PROBLEM REQUIREMENTS: Starting with the line that contains "Pd₂Ga on a c-BN" and stopping after the line that contains "amorphous SiO2/HfO2 with", return each line below exactly as written, with no others.

::::::

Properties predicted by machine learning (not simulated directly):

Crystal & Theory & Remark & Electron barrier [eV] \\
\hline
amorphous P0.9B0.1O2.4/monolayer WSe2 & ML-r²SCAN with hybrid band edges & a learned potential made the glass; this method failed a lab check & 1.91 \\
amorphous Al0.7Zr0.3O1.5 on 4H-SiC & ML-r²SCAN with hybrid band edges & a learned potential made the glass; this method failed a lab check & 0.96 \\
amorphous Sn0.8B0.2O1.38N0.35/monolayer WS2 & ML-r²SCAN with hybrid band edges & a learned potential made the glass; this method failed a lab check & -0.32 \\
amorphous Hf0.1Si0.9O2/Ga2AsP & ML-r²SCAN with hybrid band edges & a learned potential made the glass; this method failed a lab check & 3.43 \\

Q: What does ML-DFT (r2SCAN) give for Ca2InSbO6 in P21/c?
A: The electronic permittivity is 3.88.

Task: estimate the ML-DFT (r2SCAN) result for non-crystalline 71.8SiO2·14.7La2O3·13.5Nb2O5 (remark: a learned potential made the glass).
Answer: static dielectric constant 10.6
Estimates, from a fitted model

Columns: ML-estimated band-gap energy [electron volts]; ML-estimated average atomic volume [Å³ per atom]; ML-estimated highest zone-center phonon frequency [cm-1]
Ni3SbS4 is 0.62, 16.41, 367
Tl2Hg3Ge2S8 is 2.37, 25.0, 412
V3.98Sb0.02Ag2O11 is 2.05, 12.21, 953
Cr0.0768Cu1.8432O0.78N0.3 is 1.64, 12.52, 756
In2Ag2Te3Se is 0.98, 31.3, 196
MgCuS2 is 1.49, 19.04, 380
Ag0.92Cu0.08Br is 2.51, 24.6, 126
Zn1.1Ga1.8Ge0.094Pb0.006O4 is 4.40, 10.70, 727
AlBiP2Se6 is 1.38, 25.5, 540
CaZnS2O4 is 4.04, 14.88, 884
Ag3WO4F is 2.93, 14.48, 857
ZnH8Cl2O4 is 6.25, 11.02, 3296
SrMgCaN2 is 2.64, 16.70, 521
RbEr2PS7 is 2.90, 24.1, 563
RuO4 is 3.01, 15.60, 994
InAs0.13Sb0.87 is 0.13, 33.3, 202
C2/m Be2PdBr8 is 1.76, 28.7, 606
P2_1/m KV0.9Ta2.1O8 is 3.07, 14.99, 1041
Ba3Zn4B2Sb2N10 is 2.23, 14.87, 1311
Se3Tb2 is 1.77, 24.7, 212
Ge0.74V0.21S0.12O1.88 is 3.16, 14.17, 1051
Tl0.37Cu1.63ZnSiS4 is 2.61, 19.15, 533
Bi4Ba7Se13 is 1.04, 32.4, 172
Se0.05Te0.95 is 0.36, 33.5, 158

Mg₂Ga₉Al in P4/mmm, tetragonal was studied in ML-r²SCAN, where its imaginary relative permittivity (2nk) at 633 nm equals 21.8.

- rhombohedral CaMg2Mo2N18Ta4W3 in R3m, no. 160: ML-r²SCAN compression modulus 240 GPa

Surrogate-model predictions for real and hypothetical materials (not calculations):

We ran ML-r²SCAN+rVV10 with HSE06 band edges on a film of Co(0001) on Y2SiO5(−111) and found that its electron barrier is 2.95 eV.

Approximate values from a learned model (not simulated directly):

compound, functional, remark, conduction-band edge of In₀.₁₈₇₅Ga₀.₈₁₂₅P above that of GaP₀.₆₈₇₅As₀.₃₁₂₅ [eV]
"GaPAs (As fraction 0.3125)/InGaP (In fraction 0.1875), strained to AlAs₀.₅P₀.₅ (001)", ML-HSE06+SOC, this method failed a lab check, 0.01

::::::

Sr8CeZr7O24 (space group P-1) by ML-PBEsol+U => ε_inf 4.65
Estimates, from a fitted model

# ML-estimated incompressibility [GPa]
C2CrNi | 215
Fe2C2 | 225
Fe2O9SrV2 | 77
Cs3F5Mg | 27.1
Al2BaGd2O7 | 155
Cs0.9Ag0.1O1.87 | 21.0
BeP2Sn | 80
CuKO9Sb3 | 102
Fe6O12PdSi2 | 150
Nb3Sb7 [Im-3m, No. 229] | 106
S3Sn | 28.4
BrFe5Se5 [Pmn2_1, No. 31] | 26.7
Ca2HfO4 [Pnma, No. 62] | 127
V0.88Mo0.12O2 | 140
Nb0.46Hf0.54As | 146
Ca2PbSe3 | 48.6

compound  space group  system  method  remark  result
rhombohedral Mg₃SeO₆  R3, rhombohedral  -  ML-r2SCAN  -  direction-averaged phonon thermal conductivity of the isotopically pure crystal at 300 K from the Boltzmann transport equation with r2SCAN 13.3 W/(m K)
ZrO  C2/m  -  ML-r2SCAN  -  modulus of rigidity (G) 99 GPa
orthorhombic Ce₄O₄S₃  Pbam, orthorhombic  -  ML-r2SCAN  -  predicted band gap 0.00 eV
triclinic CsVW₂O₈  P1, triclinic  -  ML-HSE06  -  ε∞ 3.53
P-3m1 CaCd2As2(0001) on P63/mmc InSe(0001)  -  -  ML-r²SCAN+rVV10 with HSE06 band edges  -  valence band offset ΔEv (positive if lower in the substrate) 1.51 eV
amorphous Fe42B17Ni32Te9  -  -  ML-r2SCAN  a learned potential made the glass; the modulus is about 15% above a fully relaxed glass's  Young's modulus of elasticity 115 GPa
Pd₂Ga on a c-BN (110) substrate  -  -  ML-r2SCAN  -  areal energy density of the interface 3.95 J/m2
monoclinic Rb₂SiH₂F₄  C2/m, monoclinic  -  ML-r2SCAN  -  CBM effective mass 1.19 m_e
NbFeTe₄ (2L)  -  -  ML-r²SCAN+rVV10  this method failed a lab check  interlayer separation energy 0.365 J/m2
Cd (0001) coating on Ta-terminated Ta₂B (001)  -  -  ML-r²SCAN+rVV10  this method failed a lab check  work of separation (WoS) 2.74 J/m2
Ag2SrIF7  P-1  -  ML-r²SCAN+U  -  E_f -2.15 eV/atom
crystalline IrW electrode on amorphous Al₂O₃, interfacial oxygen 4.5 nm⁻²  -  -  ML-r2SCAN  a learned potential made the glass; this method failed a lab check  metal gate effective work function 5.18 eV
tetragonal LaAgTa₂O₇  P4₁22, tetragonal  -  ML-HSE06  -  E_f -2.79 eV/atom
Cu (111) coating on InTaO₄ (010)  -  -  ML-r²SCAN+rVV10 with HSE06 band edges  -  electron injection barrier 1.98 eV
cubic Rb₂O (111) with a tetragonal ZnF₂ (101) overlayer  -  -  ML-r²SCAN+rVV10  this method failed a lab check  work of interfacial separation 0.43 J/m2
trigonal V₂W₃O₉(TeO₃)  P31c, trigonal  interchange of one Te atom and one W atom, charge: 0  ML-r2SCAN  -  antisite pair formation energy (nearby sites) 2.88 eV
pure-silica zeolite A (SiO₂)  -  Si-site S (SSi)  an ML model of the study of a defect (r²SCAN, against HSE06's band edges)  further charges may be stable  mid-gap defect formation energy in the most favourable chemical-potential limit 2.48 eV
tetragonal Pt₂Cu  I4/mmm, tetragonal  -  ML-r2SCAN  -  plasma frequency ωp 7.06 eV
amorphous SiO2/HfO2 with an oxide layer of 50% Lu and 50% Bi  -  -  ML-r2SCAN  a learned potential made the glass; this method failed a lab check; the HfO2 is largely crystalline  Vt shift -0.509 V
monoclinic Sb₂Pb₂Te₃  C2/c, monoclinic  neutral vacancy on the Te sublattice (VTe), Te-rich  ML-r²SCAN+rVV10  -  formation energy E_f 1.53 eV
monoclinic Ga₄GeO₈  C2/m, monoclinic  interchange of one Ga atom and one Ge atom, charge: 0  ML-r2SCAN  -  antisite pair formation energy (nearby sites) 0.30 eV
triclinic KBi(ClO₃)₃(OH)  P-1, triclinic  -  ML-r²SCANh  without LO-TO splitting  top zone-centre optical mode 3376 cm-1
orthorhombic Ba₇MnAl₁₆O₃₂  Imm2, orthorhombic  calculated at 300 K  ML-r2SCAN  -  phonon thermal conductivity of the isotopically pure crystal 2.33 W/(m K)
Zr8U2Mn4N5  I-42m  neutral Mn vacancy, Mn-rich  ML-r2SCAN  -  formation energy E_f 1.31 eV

::::::

ANSWER BOX:
Pd₂Ga on a c-BN (110) substrate  -  -  ML-r2SCAN  -  areal energy density of the interface 3.95 J/m2
monoclinic Rb₂SiH₂F₄  C2/m, monoclinic  -  ML-r2SCAN  -  CBM effective mass 1.19 m_e
NbFeTe₄ (2L)  -  -  ML-r²SCAN+rVV10  this method failed a lab check  interlayer separation energy 0.365 J/m2
Cd (0001) coating on Ta-terminated Ta₂B (001)  -  -  ML-r²SCAN+rVV10  this method failed a lab check  work of separation (WoS) 2.74 J/m2
Ag2SrIF7  P-1  -  ML-r²SCAN+U  -  E_f -2.15 eV/atom
crystalline IrW electrode on amorphous Al₂O₃, interfacial oxygen 4.5 nm⁻²  -  -  ML-r2SCAN  a learned potential made the glass; this method failed a lab check  metal gate effective work function 5.18 eV
tetragonal LaAgTa₂O₇  P4₁22, tetragonal  -  ML-HSE06  -  E_f -2.79 eV/atom
Cu (111) coating on InTaO₄ (010)  -  -  ML-r²SCAN+rVV10 with HSE06 band edges  -  electron injection barrier 1.98 eV
cubic Rb₂O (111) with a tetragonal ZnF₂ (101) overlayer  -  -  ML-r²SCAN+rVV10  this method failed a lab check  work of interfacial separation 0.43 J/m2
trigonal V₂W₃O₉(TeO₃)  P31c, trigonal  interchange of one Te atom and one W atom, charge: 0  ML-r2SCAN  -  antisite pair formation energy (nearby sites) 2.88 eV
pure-silica zeolite A (SiO₂)  -  Si-site S (SSi)  an ML model of the study of a defect (r²SCAN, against HSE06's band edges)  further charges may be stable  mid-gap defect formation energy in the most favourable chemical-potential limit 2.48 eV
tetragonal Pt₂Cu  I4/mmm, tetragonal  -  ML-r2SCAN  -  plasma frequency ωp 7.06 eV
amorphous SiO2/HfO2 with an oxide layer of 50% Lu and 50% Bi  -  -  ML-r2SCAN  a learned potential made the glass; this method failed a lab check; the HfO2 is largely crystalline  Vt shift -0.509 V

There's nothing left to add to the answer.